→ **Problem statement**: Take from the records below each line that holds "edges".
##### Supplied material #####
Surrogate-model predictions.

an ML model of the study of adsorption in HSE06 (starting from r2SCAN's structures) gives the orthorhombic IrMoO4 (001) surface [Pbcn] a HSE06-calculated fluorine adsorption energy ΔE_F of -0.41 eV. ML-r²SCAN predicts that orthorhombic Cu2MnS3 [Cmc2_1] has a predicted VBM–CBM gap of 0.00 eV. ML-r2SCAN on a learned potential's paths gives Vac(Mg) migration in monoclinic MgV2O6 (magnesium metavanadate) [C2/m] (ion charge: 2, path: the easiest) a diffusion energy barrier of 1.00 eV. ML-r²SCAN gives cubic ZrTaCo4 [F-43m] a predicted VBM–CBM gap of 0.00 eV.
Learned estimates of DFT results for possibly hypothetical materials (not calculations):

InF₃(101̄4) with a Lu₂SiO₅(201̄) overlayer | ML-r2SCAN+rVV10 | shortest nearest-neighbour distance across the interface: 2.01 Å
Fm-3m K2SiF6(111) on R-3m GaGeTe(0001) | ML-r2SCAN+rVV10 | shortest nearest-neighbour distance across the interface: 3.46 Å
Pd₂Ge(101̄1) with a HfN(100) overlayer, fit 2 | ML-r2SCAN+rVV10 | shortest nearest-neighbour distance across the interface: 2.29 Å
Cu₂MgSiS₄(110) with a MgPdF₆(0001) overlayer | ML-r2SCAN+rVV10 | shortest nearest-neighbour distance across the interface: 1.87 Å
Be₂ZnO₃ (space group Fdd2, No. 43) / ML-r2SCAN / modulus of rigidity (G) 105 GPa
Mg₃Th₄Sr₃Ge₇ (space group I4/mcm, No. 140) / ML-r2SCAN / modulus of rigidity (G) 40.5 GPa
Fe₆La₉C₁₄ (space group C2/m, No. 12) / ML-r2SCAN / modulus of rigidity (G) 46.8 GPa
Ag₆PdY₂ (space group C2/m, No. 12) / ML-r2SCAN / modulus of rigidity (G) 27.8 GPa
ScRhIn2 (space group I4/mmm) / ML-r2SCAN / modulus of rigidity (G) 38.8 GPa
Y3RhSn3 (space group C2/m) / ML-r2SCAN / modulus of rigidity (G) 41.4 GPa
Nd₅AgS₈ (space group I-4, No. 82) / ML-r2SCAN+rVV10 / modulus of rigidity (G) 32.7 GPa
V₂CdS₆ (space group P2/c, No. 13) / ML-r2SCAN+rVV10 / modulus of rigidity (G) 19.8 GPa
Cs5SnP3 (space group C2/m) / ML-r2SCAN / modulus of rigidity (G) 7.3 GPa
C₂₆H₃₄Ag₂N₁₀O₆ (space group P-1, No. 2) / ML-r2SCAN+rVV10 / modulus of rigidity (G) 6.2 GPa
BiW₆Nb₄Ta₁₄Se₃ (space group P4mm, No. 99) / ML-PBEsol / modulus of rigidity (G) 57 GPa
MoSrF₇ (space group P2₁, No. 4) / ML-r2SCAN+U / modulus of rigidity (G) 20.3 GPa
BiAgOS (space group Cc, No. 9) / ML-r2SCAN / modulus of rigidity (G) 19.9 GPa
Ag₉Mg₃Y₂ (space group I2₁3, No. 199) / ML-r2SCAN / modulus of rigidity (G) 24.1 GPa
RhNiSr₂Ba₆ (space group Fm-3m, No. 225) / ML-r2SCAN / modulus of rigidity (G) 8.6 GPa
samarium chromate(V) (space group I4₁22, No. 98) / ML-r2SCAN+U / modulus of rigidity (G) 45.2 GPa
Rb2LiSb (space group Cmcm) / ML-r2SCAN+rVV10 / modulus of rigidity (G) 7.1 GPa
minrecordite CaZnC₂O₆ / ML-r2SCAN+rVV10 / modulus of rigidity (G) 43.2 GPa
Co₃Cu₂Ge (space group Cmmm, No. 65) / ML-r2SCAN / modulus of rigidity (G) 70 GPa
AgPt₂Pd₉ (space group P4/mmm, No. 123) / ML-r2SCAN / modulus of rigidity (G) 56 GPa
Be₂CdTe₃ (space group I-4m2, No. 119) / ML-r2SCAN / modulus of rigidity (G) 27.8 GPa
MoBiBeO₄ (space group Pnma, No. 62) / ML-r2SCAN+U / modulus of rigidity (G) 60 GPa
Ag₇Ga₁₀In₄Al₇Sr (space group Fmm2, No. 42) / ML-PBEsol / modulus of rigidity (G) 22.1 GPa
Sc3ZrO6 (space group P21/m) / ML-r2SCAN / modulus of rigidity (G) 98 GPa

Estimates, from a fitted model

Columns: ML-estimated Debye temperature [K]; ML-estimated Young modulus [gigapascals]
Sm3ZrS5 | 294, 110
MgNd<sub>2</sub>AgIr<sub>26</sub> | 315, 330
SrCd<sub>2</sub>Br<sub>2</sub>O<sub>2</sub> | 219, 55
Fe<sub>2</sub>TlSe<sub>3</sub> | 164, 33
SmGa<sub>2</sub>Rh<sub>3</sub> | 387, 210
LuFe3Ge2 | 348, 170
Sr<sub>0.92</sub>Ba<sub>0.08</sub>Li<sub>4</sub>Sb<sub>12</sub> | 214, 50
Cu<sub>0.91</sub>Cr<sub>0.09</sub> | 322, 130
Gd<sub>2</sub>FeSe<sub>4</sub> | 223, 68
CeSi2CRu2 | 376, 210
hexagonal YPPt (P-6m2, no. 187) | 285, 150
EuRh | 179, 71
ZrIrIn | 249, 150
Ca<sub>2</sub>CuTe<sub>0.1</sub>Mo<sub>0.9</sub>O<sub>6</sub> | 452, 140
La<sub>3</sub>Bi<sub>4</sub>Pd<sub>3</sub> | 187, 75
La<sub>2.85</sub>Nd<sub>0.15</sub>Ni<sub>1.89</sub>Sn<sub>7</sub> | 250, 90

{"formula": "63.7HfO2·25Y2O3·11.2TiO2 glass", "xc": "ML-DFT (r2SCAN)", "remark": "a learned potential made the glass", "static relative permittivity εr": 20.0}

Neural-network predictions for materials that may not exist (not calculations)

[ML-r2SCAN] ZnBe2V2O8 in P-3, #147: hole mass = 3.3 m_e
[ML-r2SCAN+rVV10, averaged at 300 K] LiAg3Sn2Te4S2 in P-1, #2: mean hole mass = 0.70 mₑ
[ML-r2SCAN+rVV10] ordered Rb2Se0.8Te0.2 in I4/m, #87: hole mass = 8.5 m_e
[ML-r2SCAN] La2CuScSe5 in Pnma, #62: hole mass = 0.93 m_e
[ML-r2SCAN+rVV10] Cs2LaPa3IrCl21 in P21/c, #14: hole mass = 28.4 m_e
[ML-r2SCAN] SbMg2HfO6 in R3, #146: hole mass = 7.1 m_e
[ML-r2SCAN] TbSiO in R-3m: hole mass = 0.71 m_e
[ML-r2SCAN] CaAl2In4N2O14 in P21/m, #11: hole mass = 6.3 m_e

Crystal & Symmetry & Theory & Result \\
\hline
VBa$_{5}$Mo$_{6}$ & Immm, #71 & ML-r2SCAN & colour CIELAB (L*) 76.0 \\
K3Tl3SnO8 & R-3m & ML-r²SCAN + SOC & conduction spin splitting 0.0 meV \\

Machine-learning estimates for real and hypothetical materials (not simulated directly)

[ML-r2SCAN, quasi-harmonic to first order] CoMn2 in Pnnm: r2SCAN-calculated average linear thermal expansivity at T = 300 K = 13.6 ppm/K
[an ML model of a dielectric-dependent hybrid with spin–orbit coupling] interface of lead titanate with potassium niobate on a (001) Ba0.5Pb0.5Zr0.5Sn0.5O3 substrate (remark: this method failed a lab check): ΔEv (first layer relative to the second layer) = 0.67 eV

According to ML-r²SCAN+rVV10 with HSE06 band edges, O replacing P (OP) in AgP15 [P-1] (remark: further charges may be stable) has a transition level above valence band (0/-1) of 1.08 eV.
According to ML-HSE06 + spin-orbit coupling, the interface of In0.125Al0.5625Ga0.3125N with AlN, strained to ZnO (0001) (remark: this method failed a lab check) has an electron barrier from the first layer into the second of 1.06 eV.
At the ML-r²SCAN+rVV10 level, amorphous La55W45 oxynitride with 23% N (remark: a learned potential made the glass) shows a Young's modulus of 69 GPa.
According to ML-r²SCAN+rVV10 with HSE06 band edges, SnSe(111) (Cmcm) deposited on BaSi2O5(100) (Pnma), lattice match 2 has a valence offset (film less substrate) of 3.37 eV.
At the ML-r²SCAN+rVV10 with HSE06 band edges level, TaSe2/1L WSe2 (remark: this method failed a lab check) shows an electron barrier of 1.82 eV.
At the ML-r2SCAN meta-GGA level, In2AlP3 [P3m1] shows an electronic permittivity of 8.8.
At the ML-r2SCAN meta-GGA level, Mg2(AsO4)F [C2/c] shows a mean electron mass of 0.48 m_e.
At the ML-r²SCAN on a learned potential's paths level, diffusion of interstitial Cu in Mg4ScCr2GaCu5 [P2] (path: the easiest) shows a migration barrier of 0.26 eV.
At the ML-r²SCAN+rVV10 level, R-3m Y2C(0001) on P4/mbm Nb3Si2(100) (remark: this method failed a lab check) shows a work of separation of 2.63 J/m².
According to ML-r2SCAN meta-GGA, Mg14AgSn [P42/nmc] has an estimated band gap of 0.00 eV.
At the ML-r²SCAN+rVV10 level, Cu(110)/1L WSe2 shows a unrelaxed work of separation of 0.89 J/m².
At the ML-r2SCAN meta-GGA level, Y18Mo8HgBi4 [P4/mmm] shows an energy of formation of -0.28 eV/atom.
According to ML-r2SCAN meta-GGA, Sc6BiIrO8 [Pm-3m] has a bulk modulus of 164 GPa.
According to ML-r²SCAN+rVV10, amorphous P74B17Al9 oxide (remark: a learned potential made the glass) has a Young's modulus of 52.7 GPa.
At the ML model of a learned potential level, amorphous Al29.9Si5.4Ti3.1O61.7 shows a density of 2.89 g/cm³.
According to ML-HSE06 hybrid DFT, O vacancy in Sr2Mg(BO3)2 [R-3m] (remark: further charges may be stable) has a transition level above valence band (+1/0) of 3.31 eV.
#####
→ **Response area**:
According to ML-r²SCAN+rVV10 with HSE06 band edges, O replacing P (OP) in AgP15 [P-1] (remark: further charges may be stable) has a transition level above valence band (0/-1) of 1.08 eV.
According to ML-r²SCAN+rVV10 with HSE06 band edges, SnSe(111) (Cmcm) deposited on BaSi2O5(100) (Pnma), lattice match 2 has a valence offset (film less substrate) of 3.37 eV.
At the ML-r²SCAN+rVV10 with HSE06 band edges level, TaSe2/1L WSe2 (remark: this method failed a lab check) shows an electron barrier of 1.82 eV.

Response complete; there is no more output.